#### [The task]
Copy out each line of the listing that has the word "next" in it.

#### [Dataset records]

- Opening Delimiter -

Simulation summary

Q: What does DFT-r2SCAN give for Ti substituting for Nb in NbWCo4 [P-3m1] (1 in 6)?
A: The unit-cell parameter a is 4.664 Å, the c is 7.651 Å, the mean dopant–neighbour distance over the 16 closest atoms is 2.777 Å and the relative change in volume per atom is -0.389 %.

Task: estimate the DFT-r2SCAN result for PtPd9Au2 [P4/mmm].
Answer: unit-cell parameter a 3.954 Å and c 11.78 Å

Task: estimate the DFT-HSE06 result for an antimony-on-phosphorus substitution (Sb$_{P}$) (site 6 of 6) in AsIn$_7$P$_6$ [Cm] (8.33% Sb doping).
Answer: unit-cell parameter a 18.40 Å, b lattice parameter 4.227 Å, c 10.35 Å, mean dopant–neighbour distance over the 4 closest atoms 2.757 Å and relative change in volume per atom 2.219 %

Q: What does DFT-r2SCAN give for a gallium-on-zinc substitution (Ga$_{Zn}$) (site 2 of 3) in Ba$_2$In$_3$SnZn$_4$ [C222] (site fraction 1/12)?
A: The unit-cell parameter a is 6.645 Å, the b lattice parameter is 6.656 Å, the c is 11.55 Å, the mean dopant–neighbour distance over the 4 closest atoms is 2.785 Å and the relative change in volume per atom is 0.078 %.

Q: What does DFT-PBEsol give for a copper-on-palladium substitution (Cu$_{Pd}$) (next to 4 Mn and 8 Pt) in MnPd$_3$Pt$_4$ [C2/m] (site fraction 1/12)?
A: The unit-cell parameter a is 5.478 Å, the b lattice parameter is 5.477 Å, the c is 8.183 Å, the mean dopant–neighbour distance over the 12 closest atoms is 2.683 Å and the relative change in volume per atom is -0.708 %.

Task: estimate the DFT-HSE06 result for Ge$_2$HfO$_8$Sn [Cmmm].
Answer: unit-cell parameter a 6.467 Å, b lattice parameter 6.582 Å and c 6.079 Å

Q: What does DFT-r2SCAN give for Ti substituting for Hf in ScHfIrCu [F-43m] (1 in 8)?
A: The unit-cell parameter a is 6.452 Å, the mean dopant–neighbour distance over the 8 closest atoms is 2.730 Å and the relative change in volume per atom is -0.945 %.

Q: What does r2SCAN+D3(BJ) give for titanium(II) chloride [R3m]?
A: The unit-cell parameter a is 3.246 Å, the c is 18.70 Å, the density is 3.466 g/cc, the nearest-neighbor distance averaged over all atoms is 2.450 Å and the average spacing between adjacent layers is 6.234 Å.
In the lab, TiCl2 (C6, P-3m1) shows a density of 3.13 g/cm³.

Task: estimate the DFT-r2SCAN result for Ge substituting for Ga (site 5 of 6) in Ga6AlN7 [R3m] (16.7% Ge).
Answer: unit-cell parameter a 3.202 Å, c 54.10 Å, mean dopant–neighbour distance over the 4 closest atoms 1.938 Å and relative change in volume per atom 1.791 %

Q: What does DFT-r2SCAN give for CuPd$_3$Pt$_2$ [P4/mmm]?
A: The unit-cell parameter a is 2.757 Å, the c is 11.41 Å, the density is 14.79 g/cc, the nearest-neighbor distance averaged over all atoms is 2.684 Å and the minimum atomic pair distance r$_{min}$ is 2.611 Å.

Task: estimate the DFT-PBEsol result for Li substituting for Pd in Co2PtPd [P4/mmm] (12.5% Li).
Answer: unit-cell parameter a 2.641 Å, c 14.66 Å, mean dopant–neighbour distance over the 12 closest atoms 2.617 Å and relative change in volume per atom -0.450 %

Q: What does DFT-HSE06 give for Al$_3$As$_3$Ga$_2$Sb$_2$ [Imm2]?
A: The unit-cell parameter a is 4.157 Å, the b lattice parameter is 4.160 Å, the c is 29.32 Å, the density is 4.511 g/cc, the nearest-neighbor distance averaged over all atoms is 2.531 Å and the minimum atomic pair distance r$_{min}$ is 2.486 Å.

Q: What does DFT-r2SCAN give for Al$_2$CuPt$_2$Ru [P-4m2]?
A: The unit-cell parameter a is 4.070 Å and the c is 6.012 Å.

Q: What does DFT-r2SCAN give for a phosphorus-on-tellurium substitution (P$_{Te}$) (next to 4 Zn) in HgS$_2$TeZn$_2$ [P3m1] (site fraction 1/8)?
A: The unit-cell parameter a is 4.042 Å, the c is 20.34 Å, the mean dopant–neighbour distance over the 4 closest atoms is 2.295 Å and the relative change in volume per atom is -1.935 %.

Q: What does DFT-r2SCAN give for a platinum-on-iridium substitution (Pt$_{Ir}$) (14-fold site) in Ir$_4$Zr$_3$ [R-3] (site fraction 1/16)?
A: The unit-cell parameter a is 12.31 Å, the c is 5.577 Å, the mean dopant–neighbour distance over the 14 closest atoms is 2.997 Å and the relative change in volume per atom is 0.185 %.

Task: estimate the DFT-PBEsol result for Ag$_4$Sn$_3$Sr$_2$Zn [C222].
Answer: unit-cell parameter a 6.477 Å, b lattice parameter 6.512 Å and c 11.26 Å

- Closing Delimiter -

#### [Finished exercise]
Q: What does DFT-PBEsol give for a copper-on-palladium substitution (Cu$_{Pd}$) (next to 4 Mn and 8 Pt) in MnPd$_3$Pt$_4$ [C2/m] (site fraction 1/12)?
Q: What does DFT-r2SCAN give for a phosphorus-on-tellurium substitution (P$_{Te}$) (next to 4 Zn) in HgS$_2$TeZn$_2$ [P3m1] (site fraction 1/8)?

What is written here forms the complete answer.